» Required action
Where the string "along" occurs in a line of the entries below, copy that line.
-- -- --
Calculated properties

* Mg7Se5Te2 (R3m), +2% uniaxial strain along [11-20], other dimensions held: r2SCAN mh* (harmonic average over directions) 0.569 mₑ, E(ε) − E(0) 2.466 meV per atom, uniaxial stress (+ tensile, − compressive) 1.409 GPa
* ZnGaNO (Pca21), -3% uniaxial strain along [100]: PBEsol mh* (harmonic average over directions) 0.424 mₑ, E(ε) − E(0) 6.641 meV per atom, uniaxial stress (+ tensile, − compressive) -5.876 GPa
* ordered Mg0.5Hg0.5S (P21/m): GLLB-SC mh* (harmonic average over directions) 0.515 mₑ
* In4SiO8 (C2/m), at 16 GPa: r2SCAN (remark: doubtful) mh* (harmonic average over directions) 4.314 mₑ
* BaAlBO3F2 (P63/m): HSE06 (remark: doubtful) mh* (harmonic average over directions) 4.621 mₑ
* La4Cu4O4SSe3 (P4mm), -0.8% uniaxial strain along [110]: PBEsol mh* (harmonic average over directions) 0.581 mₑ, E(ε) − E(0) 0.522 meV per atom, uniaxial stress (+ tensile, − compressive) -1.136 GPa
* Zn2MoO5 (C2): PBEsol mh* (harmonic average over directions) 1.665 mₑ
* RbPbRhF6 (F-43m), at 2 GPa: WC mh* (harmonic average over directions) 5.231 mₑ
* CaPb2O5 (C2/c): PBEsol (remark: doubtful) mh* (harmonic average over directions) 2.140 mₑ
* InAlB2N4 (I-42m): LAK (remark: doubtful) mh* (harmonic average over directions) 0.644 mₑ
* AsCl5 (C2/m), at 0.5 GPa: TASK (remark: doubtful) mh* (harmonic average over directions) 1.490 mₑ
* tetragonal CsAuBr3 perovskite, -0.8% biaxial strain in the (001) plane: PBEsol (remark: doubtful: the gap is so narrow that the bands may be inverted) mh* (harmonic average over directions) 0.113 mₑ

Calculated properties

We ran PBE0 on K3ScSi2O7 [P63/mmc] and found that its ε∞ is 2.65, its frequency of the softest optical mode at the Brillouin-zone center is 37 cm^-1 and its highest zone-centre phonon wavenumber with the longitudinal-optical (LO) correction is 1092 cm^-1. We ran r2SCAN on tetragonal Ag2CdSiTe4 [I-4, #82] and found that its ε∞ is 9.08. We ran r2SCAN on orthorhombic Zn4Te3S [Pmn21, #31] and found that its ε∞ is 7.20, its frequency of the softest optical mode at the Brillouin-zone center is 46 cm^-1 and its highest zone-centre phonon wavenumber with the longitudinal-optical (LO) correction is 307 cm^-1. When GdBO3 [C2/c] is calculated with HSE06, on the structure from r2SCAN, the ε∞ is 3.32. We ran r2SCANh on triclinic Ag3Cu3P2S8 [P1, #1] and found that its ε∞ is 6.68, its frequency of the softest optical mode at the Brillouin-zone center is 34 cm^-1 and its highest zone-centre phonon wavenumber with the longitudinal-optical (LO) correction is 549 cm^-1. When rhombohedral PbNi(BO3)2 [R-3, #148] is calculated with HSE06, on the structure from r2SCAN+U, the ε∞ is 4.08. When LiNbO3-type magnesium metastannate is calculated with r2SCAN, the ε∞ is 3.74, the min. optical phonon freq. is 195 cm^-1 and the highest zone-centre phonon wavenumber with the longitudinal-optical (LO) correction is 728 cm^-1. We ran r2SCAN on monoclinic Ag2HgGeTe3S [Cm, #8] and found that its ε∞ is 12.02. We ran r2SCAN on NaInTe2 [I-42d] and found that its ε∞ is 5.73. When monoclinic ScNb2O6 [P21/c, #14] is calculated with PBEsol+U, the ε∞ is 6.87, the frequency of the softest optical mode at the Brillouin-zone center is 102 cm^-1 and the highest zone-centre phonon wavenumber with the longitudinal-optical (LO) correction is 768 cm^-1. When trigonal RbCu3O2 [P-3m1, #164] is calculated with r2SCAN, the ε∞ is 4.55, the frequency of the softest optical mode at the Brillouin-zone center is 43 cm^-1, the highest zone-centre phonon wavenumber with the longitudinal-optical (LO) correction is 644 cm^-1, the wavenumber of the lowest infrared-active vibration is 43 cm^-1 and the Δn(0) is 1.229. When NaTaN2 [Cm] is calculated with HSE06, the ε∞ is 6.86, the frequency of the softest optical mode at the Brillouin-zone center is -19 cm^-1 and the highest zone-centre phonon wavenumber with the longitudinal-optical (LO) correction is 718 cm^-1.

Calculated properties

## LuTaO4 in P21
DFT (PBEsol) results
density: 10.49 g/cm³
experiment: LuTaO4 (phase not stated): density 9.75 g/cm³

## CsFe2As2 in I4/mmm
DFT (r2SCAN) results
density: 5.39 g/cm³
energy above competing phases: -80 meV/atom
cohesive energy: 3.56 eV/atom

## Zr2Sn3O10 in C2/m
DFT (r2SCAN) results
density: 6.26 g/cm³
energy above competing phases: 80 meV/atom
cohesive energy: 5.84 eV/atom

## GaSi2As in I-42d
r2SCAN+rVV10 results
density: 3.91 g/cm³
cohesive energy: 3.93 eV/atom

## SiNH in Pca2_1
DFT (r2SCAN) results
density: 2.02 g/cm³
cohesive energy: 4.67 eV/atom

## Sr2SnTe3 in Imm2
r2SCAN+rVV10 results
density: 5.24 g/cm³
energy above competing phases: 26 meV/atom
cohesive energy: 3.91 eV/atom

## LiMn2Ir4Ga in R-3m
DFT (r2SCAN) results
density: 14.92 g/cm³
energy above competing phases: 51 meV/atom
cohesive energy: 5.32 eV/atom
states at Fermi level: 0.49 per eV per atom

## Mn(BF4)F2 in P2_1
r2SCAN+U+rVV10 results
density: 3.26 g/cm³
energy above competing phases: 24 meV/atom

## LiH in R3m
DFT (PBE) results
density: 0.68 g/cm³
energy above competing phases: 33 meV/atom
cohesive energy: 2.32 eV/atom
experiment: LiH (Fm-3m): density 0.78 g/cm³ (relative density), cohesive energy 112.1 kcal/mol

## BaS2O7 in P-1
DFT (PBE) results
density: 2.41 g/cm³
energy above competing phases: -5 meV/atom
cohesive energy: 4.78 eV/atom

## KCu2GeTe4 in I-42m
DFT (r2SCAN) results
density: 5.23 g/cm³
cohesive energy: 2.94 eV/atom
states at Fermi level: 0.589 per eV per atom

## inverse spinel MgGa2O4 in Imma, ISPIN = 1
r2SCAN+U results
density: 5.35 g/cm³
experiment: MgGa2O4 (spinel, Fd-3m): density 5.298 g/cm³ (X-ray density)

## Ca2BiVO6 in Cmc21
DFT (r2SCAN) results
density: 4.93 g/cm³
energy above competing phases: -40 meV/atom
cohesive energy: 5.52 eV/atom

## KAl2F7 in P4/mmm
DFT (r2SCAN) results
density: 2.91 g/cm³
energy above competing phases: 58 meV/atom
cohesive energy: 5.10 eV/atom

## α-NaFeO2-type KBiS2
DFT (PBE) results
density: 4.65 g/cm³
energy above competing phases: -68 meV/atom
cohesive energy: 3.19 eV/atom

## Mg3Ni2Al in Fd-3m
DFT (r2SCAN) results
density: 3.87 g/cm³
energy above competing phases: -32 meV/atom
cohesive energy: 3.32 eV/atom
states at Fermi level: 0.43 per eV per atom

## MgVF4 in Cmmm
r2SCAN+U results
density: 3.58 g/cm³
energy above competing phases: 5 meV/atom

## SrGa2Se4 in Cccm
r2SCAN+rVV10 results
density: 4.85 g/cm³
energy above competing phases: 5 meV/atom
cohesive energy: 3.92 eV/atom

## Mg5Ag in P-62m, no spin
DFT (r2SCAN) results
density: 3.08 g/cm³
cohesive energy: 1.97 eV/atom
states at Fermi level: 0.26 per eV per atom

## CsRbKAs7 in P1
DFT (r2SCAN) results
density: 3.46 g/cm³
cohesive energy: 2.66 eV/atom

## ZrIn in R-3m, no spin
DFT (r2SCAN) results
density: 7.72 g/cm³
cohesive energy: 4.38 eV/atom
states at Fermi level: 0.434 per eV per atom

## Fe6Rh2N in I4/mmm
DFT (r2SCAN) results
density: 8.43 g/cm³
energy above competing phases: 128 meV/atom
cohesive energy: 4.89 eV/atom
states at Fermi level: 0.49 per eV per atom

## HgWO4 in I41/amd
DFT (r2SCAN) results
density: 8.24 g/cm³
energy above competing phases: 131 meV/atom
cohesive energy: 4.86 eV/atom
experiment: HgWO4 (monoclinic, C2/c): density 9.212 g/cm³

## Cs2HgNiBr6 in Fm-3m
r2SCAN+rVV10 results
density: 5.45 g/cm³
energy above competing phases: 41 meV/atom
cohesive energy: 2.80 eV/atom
-- -- --
» Answer for this exercise
* Mg7Se5Te2 (R3m), +2% uniaxial strain along [11-20], other dimensions held: r2SCAN mh* (harmonic average over directions) 0.569 mₑ, E(ε) − E(0) 2.466 meV per atom, uniaxial stress (+ tensile, − compressive) 1.409 GPa
* ZnGaNO (Pca21), -3% uniaxial strain along [100]: PBEsol mh* (harmonic average over directions) 0.424 mₑ, E(ε) − E(0) 6.641 meV per atom, uniaxial stress (+ tensile, − compressive) -5.876 GPa
* La4Cu4O4SSe3 (P4mm), -0.8% uniaxial strain along [110]: PBEsol mh* (harmonic average over directions) 0.581 mₑ, E(ε) − E(0) 0.522 meV per atom, uniaxial stress (+ tensile, − compressive) -1.136 GPa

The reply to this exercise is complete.